■ EXERCISE REQUIREMENTS ■
Return the data that follows exactly. Include every line.

■ INFORMATION PROVIDED ■
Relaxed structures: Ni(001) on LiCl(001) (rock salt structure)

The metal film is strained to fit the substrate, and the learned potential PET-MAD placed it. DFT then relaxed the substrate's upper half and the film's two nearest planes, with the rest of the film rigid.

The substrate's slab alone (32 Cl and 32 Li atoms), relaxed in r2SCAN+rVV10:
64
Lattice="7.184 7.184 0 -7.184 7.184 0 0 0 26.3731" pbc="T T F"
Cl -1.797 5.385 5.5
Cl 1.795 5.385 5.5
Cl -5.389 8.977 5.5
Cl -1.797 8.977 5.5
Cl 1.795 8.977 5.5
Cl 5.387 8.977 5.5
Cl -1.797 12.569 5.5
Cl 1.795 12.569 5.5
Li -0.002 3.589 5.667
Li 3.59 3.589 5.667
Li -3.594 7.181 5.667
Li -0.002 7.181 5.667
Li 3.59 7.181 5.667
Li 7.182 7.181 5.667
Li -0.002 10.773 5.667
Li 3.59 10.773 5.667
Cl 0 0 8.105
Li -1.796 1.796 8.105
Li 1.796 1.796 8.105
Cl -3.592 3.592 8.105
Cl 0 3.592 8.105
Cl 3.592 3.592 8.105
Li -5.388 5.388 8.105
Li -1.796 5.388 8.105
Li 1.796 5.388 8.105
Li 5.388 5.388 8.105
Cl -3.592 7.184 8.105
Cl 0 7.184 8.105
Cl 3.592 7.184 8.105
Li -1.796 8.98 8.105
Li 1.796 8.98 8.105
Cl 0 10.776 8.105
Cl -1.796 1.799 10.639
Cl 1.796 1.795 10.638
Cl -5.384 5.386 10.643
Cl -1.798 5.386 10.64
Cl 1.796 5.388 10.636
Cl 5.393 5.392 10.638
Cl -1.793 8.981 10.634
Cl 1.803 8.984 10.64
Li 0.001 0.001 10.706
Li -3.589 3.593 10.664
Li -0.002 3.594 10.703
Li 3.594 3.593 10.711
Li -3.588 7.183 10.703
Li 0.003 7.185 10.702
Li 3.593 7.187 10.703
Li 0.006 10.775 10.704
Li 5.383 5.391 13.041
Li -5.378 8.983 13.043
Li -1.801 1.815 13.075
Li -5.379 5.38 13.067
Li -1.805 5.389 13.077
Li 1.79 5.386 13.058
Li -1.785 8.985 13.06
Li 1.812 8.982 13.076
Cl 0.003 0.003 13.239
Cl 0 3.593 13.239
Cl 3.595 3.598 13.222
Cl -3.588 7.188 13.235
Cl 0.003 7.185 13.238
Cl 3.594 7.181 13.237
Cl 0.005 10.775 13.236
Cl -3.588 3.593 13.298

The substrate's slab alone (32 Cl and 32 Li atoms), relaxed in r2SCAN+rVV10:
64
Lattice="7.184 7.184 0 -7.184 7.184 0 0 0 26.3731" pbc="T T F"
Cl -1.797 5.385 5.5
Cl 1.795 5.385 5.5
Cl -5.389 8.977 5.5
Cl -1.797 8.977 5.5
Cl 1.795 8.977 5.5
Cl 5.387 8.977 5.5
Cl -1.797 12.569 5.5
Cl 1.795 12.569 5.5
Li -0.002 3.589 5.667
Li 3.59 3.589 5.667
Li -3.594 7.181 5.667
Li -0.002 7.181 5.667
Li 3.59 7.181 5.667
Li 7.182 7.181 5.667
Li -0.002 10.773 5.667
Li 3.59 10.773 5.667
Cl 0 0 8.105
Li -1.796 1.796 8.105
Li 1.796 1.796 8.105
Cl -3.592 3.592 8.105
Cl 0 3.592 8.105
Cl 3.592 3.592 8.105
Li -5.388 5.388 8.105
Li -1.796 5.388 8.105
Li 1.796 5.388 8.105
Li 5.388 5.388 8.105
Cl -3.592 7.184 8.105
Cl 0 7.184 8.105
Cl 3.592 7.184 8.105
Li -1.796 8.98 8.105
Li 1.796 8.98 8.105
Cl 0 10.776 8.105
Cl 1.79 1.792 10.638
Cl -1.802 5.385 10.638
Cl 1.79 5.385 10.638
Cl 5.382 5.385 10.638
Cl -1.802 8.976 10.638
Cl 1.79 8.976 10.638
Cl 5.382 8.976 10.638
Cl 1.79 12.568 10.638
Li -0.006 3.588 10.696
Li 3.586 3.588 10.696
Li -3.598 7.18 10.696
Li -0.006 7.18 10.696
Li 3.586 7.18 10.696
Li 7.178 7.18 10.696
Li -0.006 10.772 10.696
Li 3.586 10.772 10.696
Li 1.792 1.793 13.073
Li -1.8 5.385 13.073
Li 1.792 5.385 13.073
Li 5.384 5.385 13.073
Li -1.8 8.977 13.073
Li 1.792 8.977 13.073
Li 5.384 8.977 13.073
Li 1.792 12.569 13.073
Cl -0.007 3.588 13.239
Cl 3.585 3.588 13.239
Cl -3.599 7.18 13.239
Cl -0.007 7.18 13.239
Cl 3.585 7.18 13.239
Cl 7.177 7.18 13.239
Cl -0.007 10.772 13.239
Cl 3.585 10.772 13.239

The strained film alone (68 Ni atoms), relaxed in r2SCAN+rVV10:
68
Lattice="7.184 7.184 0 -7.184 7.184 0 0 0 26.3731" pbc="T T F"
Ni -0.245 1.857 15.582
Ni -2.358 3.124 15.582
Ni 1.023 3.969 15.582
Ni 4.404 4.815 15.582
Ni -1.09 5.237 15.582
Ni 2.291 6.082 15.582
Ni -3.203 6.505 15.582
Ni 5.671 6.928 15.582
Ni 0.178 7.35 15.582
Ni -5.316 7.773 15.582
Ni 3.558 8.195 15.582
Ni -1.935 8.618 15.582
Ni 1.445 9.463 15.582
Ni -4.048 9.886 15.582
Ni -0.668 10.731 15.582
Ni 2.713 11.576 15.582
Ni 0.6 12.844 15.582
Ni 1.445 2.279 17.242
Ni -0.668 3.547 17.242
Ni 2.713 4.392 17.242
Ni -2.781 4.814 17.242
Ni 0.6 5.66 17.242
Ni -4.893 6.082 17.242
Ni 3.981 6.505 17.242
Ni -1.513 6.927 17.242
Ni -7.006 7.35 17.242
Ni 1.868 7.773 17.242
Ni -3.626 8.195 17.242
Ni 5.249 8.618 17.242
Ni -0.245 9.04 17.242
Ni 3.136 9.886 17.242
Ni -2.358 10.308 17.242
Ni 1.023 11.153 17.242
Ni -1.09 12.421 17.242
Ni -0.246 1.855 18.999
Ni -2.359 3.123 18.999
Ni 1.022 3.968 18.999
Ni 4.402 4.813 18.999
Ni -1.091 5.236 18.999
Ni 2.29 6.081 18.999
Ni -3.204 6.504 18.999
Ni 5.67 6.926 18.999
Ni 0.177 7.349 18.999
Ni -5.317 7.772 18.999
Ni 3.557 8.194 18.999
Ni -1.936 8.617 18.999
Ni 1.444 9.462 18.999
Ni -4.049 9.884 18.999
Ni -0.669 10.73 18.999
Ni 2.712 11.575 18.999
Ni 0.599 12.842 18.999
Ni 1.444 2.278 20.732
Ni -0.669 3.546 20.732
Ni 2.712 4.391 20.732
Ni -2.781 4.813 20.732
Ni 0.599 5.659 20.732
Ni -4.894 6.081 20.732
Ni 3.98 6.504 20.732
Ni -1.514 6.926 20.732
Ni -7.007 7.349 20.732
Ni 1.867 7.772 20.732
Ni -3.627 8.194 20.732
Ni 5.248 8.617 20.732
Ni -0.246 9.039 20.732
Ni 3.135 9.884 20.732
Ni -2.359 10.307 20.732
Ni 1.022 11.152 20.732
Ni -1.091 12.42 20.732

■ ANSWER SPACE ■
Relaxed structures: Ni(001) on LiCl(001) (rock salt structure)

The metal film is strained to fit the substrate, and the learned potential PET-MAD placed it. DFT then relaxed the substrate's upper half and the film's two nearest planes, with the rest of the film rigid.

The substrate's slab alone (32 Cl and 32 Li atoms), relaxed in r2SCAN+rVV10:
64
Lattice="7.184 7.184 0 -7.184 7.184 0 0 0 26.3731" pbc="T T F"
Cl -1.797 5.385 5.5
Cl 1.795 5.385 5.5
Cl -5.389 8.977 5.5
Cl -1.797 8.977 5.5
Cl 1.795 8.977 5.5
Cl 5.387 8.977 5.5
Cl -1.797 12.569 5.5
Cl 1.795 12.569 5.5
Li -0.002 3.589 5.667
Li 3.59 3.589 5.667
Li -3.594 7.181 5.667
Li -0.002 7.181 5.667
Li 3.59 7.181 5.667
Li 7.182 7.181 5.667
Li -0.002 10.773 5.667
Li 3.59 10.773 5.667
Cl 0 0 8.105
Li -1.796 1.796 8.105
Li 1.796 1.796 8.105
Cl -3.592 3.592 8.105
Cl 0 3.592 8.105
Cl 3.592 3.592 8.105
Li -5.388 5.388 8.105
Li -1.796 5.388 8.105
Li 1.796 5.388 8.105
Li 5.388 5.388 8.105
Cl -3.592 7.184 8.105
Cl 0 7.184 8.105
Cl 3.592 7.184 8.105
Li -1.796 8.98 8.105
Li 1.796 8.98 8.105
Cl 0 10.776 8.105
Cl -1.796 1.799 10.639
Cl 1.796 1.795 10.638
Cl -5.384 5.386 10.643
Cl -1.798 5.386 10.64
Cl 1.796 5.388 10.636
Cl 5.393 5.392 10.638
Cl -1.793 8.981 10.634
Cl 1.803 8.984 10.64
Li 0.001 0.001 10.706
Li -3.589 3.593 10.664
Li -0.002 3.594 10.703
Li 3.594 3.593 10.711
Li -3.588 7.183 10.703
Li 0.003 7.185 10.702
Li 3.593 7.187 10.703
Li 0.006 10.775 10.704
Li 5.383 5.391 13.041
Li -5.378 8.983 13.043
Li -1.801 1.815 13.075
Li -5.379 5.38 13.067
Li -1.805 5.389 13.077
Li 1.79 5.386 13.058
Li -1.785 8.985 13.06
Li 1.812 8.982 13.076
Cl 0.003 0.003 13.239
Cl 0 3.593 13.239
Cl 3.595 3.598 13.222
Cl -3.588 7.188 13.235
Cl 0.003 7.185 13.238
Cl 3.594 7.181 13.237
Cl 0.005 10.775 13.236
Cl -3.588 3.593 13.298

The substrate's slab alone (32 Cl and 32 Li atoms), relaxed in r2SCAN+rVV10:
64
Lattice="7.184 7.184 0 -7.184 7.184 0 0 0 26.3731" pbc="T T F"
Cl -1.797 5.385 5.5
Cl 1.795 5.385 5.5
Cl -5.389 8.977 5.5
Cl -1.797 8.977 5.5
Cl 1.795 8.977 5.5
Cl 5.387 8.977 5.5
Cl -1.797 12.569 5.5
Cl 1.795 12.569 5.5
Li -0.002 3.589 5.667
Li 3.59 3.589 5.667
Li -3.594 7.181 5.667
Li -0.002 7.181 5.667
Li 3.59 7.181 5.667
Li 7.182 7.181 5.667
Li -0.002 10.773 5.667
Li 3.59 10.773 5.667
Cl 0 0 8.105
Li -1.796 1.796 8.105
Li 1.796 1.796 8.105
Cl -3.592 3.592 8.105
Cl 0 3.592 8.105
Cl 3.592 3.592 8.105
Li -5.388 5.388 8.105
Li -1.796 5.388 8.105
Li 1.796 5.388 8.105
Li 5.388 5.388 8.105
Cl -3.592 7.184 8.105
Cl 0 7.184 8.105
Cl 3.592 7.184 8.105
Li -1.796 8.98 8.105
Li 1.796 8.98 8.105
Cl 0 10.776 8.105
Cl 1.79 1.792 10.638
Cl -1.802 5.385 10.638
Cl 1.79 5.385 10.638
Cl 5.382 5.385 10.638
Cl -1.802 8.976 10.638
Cl 1.79 8.976 10.638
Cl 5.382 8.976 10.638
Cl 1.79 12.568 10.638
Li -0.006 3.588 10.696
Li 3.586 3.588 10.696
Li -3.598 7.18 10.696
Li -0.006 7.18 10.696
Li 3.586 7.18 10.696
Li 7.178 7.18 10.696
Li -0.006 10.772 10.696
Li 3.586 10.772 10.696
Li 1.792 1.793 13.073
Li -1.8 5.385 13.073
Li 1.792 5.385 13.073
Li 5.384 5.385 13.073
Li -1.8 8.977 13.073
Li 1.792 8.977 13.073
Li 5.384 8.977 13.073
Li 1.792 12.569 13.073
Cl -0.007 3.588 13.239
Cl 3.585 3.588 13.239
Cl -3.599 7.18 13.239
Cl -0.007 7.18 13.239
Cl 3.585 7.18 13.239
Cl 7.177 7.18 13.239
Cl -0.007 10.772 13.239
Cl 3.585 10.772 13.239

The strained film alone (68 Ni atoms), relaxed in r2SCAN+rVV10:
68
Lattice="7.184 7.184 0 -7.184 7.184 0 0 0 26.3731" pbc="T T F"
Ni -0.245 1.857 15.582
Ni -2.358 3.124 15.582
Ni 1.023 3.969 15.582
Ni 4.404 4.815 15.582
Ni -1.09 5.237 15.582
Ni 2.291 6.082 15.582
Ni -3.203 6.505 15.582
Ni 5.671 6.928 15.582
Ni 0.178 7.35 15.582
Ni -5.316 7.773 15.582
Ni 3.558 8.195 15.582
Ni -1.935 8.618 15.582
Ni 1.445 9.463 15.582
Ni -4.048 9.886 15.582
Ni -0.668 10.731 15.582
Ni 2.713 11.576 15.582
Ni 0.6 12.844 15.582
Ni 1.445 2.279 17.242
Ni -0.668 3.547 17.242
Ni 2.713 4.392 17.242
Ni -2.781 4.814 17.242
Ni 0.6 5.66 17.242
Ni -4.893 6.082 17.242
Ni 3.981 6.505 17.242
Ni -1.513 6.927 17.242
Ni -7.006 7.35 17.242
Ni 1.868 7.773 17.242
Ni -3.626 8.195 17.242
Ni 5.249 8.618 17.242
Ni -0.245 9.04 17.242
Ni 3.136 9.886 17.242
Ni -2.358 10.308 17.242
Ni 1.023 11.153 17.242
Ni -1.09 12.421 17.242
Ni -0.246 1.855 18.999
Ni -2.359 3.123 18.999
Ni 1.022 3.968 18.999
Ni 4.402 4.813 18.999
Ni -1.091 5.236 18.999
Ni 2.29 6.081 18.999
Ni -3.204 6.504 18.999
Ni 5.67 6.926 18.999
Ni 0.177 7.349 18.999
Ni -5.317 7.772 18.999
Ni 3.557 8.194 18.999
Ni -1.936 8.617 18.999
Ni 1.444 9.462 18.999
Ni -4.049 9.884 18.999
Ni -0.669 10.73 18.999
Ni 2.712 11.575 18.999
Ni 0.599 12.842 18.999
Ni 1.444 2.278 20.732
Ni -0.669 3.546 20.732
Ni 2.712 4.391 20.732
Ni -2.781 4.813 20.732
Ni 0.599 5.659 20.732
Ni -4.894 6.081 20.732
Ni 3.98 6.504 20.732
Ni -1.514 6.926 20.732
Ni -7.007 7.349 20.732
Ni 1.867 7.772 20.732
Ni -3.627 8.194 20.732
Ni 5.248 8.617 20.732
Ni -0.246 9.039 20.732
Ni 3.135 9.884 20.732
Ni -2.359 10.307 20.732
Ni 1.022 11.152 20.732
Ni -1.091 12.42 20.732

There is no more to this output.